Task prompt:
Return all of the entries exactly as written.

Data supplied:
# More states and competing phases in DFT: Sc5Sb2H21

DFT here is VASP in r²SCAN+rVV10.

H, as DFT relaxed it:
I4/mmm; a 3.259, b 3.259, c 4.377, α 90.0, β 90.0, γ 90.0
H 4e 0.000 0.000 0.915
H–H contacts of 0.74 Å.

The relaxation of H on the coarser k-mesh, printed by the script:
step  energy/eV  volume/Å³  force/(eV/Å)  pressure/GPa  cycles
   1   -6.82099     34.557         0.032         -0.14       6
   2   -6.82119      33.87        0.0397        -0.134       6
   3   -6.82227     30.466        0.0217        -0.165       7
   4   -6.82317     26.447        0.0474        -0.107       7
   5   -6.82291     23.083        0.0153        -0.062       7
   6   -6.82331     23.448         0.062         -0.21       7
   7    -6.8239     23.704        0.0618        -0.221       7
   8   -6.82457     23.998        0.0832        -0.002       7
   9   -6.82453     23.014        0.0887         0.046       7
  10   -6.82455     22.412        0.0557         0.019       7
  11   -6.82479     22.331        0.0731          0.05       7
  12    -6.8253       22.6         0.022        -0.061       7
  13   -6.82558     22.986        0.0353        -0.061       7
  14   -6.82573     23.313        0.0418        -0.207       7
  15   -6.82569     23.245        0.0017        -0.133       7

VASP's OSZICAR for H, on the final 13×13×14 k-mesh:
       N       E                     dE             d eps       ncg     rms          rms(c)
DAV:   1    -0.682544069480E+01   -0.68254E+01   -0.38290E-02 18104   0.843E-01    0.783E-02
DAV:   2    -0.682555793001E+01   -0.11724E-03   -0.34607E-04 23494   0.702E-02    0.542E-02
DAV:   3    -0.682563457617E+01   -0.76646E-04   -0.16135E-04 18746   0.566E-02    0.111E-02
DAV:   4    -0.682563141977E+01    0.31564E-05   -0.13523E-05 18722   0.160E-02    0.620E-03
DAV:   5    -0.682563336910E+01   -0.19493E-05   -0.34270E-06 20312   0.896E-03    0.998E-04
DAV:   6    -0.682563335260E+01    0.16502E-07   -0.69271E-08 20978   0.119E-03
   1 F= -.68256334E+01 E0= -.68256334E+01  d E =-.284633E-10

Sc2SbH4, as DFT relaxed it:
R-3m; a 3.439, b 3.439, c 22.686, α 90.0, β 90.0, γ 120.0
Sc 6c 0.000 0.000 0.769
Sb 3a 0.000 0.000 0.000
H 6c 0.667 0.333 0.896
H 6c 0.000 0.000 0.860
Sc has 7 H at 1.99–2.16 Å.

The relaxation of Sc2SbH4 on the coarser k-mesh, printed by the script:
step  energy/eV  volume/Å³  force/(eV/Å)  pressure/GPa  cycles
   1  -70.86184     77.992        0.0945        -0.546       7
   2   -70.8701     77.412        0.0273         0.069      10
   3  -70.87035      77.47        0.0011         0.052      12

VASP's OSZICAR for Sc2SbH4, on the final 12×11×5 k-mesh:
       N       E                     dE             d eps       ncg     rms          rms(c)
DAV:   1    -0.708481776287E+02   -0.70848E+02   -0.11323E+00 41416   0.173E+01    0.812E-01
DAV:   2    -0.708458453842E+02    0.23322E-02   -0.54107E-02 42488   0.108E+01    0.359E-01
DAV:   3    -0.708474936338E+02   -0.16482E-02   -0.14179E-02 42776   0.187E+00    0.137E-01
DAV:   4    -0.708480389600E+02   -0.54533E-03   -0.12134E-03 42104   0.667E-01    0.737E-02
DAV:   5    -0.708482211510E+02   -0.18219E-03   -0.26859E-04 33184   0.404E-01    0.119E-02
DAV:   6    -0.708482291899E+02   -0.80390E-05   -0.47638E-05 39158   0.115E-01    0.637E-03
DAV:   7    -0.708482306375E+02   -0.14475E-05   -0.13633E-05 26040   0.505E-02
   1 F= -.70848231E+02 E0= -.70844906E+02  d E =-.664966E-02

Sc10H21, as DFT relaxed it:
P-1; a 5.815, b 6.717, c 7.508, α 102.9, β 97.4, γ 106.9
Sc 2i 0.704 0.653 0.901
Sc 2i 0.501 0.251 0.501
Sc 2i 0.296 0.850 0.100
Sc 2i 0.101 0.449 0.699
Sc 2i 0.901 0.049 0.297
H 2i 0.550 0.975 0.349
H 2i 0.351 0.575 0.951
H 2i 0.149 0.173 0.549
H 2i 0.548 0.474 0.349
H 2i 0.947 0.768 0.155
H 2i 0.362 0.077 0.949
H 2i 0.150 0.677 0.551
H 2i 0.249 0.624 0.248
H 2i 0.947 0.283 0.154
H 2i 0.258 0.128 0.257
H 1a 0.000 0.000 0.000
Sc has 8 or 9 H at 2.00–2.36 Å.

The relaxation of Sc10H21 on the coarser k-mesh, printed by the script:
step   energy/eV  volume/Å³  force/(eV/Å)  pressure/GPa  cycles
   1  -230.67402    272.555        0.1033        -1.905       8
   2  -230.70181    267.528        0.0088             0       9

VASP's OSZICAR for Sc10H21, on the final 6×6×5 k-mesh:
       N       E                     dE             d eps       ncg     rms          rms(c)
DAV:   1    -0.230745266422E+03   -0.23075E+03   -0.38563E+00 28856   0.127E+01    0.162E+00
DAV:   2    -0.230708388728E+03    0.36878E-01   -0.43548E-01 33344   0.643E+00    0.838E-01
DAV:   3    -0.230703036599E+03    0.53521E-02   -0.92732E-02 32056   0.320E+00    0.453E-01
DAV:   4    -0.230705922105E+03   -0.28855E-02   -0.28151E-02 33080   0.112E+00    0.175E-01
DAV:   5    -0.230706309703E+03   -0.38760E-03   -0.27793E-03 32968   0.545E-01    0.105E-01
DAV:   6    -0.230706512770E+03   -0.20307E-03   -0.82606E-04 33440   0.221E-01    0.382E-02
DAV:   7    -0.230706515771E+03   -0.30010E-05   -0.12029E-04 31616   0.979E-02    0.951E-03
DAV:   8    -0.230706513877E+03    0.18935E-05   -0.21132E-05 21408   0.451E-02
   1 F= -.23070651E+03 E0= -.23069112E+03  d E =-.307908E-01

Exercise result:
# More states and competing phases in DFT: Sc5Sb2H21

DFT here is VASP in r²SCAN+rVV10.

H, as DFT relaxed it:
I4/mmm; a 3.259, b 3.259, c 4.377, α 90.0, β 90.0, γ 90.0
H 4e 0.000 0.000 0.915
H–H contacts of 0.74 Å.

The relaxation of H on the coarser k-mesh, printed by the script:
step  energy/eV  volume/Å³  force/(eV/Å)  pressure/GPa  cycles
   1   -6.82099     34.557         0.032         -0.14       6
   2   -6.82119      33.87        0.0397        -0.134       6
   3   -6.82227     30.466        0.0217        -0.165       7
   4   -6.82317     26.447        0.0474        -0.107       7
   5   -6.82291     23.083        0.0153        -0.062       7
   6   -6.82331     23.448         0.062         -0.21       7
   7    -6.8239     23.704        0.0618        -0.221       7
   8   -6.82457     23.998        0.0832        -0.002       7
   9   -6.82453     23.014        0.0887         0.046       7
  10   -6.82455     22.412        0.0557         0.019       7
  11   -6.82479     22.331        0.0731          0.05       7
  12    -6.8253       22.6         0.022        -0.061       7
  13   -6.82558     22.986        0.0353        -0.061       7
  14   -6.82573     23.313        0.0418        -0.207       7
  15   -6.82569     23.245        0.0017        -0.133       7

VASP's OSZICAR for H, on the final 13×13×14 k-mesh:
       N       E                     dE             d eps       ncg     rms          rms(c)
DAV:   1    -0.682544069480E+01   -0.68254E+01   -0.38290E-02 18104   0.843E-01    0.783E-02
DAV:   2    -0.682555793001E+01   -0.11724E-03   -0.34607E-04 23494   0.702E-02    0.542E-02
DAV:   3    -0.682563457617E+01   -0.76646E-04   -0.16135E-04 18746   0.566E-02    0.111E-02
DAV:   4    -0.682563141977E+01    0.31564E-05   -0.13523E-05 18722   0.160E-02    0.620E-03
DAV:   5    -0.682563336910E+01   -0.19493E-05   -0.34270E-06 20312   0.896E-03    0.998E-04
DAV:   6    -0.682563335260E+01    0.16502E-07   -0.69271E-08 20978   0.119E-03
   1 F= -.68256334E+01 E0= -.68256334E+01  d E =-.284633E-10

Sc2SbH4, as DFT relaxed it:
R-3m; a 3.439, b 3.439, c 22.686, α 90.0, β 90.0, γ 120.0
Sc 6c 0.000 0.000 0.769
Sb 3a 0.000 0.000 0.000
H 6c 0.667 0.333 0.896
H 6c 0.000 0.000 0.860
Sc has 7 H at 1.99–2.16 Å.

The relaxation of Sc2SbH4 on the coarser k-mesh, printed by the script:
step  energy/eV  volume/Å³  force/(eV/Å)  pressure/GPa  cycles
   1  -70.86184     77.992        0.0945        -0.546       7
   2   -70.8701     77.412        0.0273         0.069      10
   3  -70.87035      77.47        0.0011         0.052      12

VASP's OSZICAR for Sc2SbH4, on the final 12×11×5 k-mesh:
       N       E                     dE             d eps       ncg     rms          rms(c)
DAV:   1    -0.708481776287E+02   -0.70848E+02   -0.11323E+00 41416   0.173E+01    0.812E-01
DAV:   2    -0.708458453842E+02    0.23322E-02   -0.54107E-02 42488   0.108E+01    0.359E-01
DAV:   3    -0.708474936338E+02   -0.16482E-02   -0.14179E-02 42776   0.187E+00    0.137E-01
DAV:   4    -0.708480389600E+02   -0.54533E-03   -0.12134E-03 42104   0.667E-01    0.737E-02
DAV:   5    -0.708482211510E+02   -0.18219E-03   -0.26859E-04 33184   0.404E-01    0.119E-02
DAV:   6    -0.708482291899E+02   -0.80390E-05   -0.47638E-05 39158   0.115E-01    0.637E-03
DAV:   7    -0.708482306375E+02   -0.14475E-05   -0.13633E-05 26040   0.505E-02
   1 F= -.70848231E+02 E0= -.70844906E+02  d E =-.664966E-02

Sc10H21, as DFT relaxed it:
P-1; a 5.815, b 6.717, c 7.508, α 102.9, β 97.4, γ 106.9
Sc 2i 0.704 0.653 0.901
Sc 2i 0.501 0.251 0.501
Sc 2i 0.296 0.850 0.100
Sc 2i 0.101 0.449 0.699
Sc 2i 0.901 0.049 0.297
H 2i 0.550 0.975 0.349
H 2i 0.351 0.575 0.951
H 2i 0.149 0.173 0.549
H 2i 0.548 0.474 0.349
H 2i 0.947 0.768 0.155
H 2i 0.362 0.077 0.949
H 2i 0.150 0.677 0.551
H 2i 0.249 0.624 0.248
H 2i 0.947 0.283 0.154
H 2i 0.258 0.128 0.257
H 1a 0.000 0.000 0.000
Sc has 8 or 9 H at 2.00–2.36 Å.

The relaxation of Sc10H21 on the coarser k-mesh, printed by the script:
step   energy/eV  volume/Å³  force/(eV/Å)  pressure/GPa  cycles
   1  -230.67402    272.555        0.1033        -1.905       8
   2  -230.70181    267.528        0.0088             0       9

VASP's OSZICAR for Sc10H21, on the final 6×6×5 k-mesh:
       N       E                     dE             d eps       ncg     rms          rms(c)
DAV:   1    -0.230745266422E+03   -0.23075E+03   -0.38563E+00 28856   0.127E+01    0.162E+00
DAV:   2    -0.230708388728E+03    0.36878E-01   -0.43548E-01 33344   0.643E+00    0.838E-01
DAV:   3    -0.230703036599E+03    0.53521E-02   -0.92732E-02 32056   0.320E+00    0.453E-01
DAV:   4    -0.230705922105E+03   -0.28855E-02   -0.28151E-02 33080   0.112E+00    0.175E-01
DAV:   5    -0.230706309703E+03   -0.38760E-03   -0.27793E-03 32968   0.545E-01    0.105E-01
DAV:   6    -0.230706512770E+03   -0.20307E-03   -0.82606E-04 33440   0.221E-01    0.382E-02
DAV:   7    -0.230706515771E+03   -0.30010E-05   -0.12029E-04 31616   0.979E-02    0.951E-03
DAV:   8    -0.230706513877E+03    0.18935E-05   -0.21132E-05 21408   0.451E-02
   1 F= -.23070651E+03 E0= -.23069112E+03  d E =-.307908E-01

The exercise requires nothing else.